◆ **How to complete this task**:
Where a line of the following data contains the string "dimension", include it in the tally. Report the total alone.

* * *

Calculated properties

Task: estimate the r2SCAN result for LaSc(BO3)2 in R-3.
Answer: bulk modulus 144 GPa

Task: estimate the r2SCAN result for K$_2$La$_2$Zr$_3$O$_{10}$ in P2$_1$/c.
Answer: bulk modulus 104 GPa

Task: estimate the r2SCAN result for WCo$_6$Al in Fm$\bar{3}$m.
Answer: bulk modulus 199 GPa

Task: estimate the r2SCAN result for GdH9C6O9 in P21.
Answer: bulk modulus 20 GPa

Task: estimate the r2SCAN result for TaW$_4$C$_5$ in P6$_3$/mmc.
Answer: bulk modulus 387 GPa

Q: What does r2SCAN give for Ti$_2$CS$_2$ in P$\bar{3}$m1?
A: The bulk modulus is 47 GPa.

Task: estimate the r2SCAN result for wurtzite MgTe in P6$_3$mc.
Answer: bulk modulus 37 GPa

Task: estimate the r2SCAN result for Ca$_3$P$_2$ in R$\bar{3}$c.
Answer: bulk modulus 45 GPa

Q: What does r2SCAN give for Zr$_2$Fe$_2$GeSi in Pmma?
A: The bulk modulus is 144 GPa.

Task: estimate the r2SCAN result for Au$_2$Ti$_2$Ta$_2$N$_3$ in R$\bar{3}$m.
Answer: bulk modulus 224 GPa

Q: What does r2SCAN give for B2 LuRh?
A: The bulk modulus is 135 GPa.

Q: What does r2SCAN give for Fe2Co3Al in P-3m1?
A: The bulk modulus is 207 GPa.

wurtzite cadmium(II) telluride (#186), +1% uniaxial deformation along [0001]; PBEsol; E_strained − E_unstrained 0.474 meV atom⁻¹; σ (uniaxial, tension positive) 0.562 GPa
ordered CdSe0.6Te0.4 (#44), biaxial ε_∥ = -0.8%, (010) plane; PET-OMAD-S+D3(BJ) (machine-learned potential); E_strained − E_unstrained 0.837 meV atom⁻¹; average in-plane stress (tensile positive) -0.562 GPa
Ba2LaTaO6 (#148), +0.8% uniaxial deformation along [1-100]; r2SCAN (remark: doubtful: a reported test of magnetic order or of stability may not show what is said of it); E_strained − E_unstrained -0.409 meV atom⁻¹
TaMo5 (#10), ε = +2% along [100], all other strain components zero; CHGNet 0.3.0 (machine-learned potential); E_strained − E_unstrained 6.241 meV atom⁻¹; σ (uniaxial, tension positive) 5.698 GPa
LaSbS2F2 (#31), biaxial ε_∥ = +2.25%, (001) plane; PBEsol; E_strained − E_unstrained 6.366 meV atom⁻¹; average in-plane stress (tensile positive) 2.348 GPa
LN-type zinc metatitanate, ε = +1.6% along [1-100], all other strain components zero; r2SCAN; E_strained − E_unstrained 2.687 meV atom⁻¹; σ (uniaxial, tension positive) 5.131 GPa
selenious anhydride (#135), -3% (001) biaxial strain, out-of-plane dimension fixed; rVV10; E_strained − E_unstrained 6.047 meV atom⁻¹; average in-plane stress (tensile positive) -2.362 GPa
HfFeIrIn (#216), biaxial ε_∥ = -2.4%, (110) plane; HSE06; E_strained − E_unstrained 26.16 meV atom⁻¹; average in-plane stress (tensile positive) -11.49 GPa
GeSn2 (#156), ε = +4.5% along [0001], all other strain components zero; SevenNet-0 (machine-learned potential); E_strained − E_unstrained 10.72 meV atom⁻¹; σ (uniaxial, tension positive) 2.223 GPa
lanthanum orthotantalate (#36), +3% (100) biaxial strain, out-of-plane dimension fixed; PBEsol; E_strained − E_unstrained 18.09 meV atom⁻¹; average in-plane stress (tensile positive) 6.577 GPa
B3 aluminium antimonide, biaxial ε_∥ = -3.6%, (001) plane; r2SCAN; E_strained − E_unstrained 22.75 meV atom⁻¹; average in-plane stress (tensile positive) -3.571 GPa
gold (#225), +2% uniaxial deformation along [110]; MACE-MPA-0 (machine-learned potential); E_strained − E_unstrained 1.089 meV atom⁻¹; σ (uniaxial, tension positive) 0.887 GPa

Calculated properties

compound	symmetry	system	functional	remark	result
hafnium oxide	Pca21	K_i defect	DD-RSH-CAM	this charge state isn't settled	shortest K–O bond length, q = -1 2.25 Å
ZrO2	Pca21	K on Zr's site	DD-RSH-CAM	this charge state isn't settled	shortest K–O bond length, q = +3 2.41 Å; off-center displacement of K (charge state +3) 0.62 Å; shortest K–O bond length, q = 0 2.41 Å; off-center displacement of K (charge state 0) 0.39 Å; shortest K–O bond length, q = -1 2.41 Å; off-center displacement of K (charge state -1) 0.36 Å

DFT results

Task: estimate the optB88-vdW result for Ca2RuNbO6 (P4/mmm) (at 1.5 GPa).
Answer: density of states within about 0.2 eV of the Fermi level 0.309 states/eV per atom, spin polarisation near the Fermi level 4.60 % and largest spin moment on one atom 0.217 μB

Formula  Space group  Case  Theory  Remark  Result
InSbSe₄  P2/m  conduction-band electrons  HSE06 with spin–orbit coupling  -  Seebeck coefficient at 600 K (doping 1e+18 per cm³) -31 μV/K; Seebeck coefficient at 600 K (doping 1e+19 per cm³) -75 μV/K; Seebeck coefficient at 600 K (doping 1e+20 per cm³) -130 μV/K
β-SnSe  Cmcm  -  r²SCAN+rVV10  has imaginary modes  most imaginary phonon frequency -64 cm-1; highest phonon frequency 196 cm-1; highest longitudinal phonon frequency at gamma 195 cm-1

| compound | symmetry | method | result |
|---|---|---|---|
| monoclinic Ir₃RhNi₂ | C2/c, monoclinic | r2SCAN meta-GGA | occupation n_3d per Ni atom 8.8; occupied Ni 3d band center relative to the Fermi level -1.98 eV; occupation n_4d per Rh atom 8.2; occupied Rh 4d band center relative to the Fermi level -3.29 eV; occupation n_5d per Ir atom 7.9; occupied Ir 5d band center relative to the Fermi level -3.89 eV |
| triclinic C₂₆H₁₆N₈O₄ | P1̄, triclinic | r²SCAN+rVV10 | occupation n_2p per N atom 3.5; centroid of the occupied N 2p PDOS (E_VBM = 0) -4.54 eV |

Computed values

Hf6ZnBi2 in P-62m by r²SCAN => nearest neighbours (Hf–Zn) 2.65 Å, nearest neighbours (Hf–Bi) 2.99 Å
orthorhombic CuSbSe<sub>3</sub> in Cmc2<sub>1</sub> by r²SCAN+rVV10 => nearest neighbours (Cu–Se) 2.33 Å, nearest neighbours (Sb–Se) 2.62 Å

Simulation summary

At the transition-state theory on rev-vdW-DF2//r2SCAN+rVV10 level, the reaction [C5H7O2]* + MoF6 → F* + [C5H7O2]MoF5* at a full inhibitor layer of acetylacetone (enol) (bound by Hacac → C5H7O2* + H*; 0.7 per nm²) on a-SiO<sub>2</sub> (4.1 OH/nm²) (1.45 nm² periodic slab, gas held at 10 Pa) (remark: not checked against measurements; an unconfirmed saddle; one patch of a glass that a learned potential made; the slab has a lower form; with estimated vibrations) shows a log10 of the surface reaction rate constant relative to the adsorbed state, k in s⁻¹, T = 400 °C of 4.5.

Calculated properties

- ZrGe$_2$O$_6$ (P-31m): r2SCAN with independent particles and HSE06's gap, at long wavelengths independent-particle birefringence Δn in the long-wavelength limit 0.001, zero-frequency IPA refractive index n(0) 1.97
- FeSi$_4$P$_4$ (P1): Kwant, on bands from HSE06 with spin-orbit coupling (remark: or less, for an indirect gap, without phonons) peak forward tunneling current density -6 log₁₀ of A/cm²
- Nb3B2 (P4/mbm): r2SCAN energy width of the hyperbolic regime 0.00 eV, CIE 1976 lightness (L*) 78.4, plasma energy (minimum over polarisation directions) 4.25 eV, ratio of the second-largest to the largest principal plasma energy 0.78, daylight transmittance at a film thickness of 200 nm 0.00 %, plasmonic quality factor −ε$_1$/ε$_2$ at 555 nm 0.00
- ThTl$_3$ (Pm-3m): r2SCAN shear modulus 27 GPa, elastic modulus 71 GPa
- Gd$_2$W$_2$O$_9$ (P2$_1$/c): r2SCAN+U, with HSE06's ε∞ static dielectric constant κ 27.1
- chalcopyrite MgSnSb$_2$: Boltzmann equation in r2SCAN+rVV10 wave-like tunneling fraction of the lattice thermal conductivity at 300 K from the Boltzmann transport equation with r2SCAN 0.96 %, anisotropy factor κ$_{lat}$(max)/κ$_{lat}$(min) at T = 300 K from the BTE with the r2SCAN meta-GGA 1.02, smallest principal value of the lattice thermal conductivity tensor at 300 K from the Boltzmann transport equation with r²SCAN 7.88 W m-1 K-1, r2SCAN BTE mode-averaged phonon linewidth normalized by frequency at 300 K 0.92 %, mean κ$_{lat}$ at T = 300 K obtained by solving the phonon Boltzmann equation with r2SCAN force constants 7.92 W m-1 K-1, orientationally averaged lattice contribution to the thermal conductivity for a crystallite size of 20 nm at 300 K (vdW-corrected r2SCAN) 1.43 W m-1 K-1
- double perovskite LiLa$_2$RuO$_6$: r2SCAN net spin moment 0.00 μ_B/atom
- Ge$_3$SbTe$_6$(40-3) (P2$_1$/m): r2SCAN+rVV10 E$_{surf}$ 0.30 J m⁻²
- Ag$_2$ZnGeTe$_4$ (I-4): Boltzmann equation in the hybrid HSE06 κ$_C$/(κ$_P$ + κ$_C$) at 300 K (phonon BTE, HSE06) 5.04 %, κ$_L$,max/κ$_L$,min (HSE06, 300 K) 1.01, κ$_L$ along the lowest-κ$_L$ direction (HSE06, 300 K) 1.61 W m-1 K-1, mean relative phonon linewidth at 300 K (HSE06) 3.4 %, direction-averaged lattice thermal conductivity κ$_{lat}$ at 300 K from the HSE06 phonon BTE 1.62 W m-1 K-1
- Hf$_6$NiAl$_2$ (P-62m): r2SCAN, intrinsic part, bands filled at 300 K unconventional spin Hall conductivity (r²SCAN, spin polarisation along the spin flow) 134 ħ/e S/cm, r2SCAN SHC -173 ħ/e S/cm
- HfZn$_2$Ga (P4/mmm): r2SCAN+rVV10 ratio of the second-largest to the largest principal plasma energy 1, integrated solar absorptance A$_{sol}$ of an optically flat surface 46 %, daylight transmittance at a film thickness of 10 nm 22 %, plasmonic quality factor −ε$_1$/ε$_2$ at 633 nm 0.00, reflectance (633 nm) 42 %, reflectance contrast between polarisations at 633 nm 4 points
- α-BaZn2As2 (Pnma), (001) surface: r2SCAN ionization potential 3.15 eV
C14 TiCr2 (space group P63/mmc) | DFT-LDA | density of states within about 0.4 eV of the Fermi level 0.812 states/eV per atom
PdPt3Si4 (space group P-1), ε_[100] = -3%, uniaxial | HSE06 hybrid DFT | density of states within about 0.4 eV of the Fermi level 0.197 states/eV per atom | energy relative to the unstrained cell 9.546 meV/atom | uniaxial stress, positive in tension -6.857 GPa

* * *

◆ **Task answer**:
2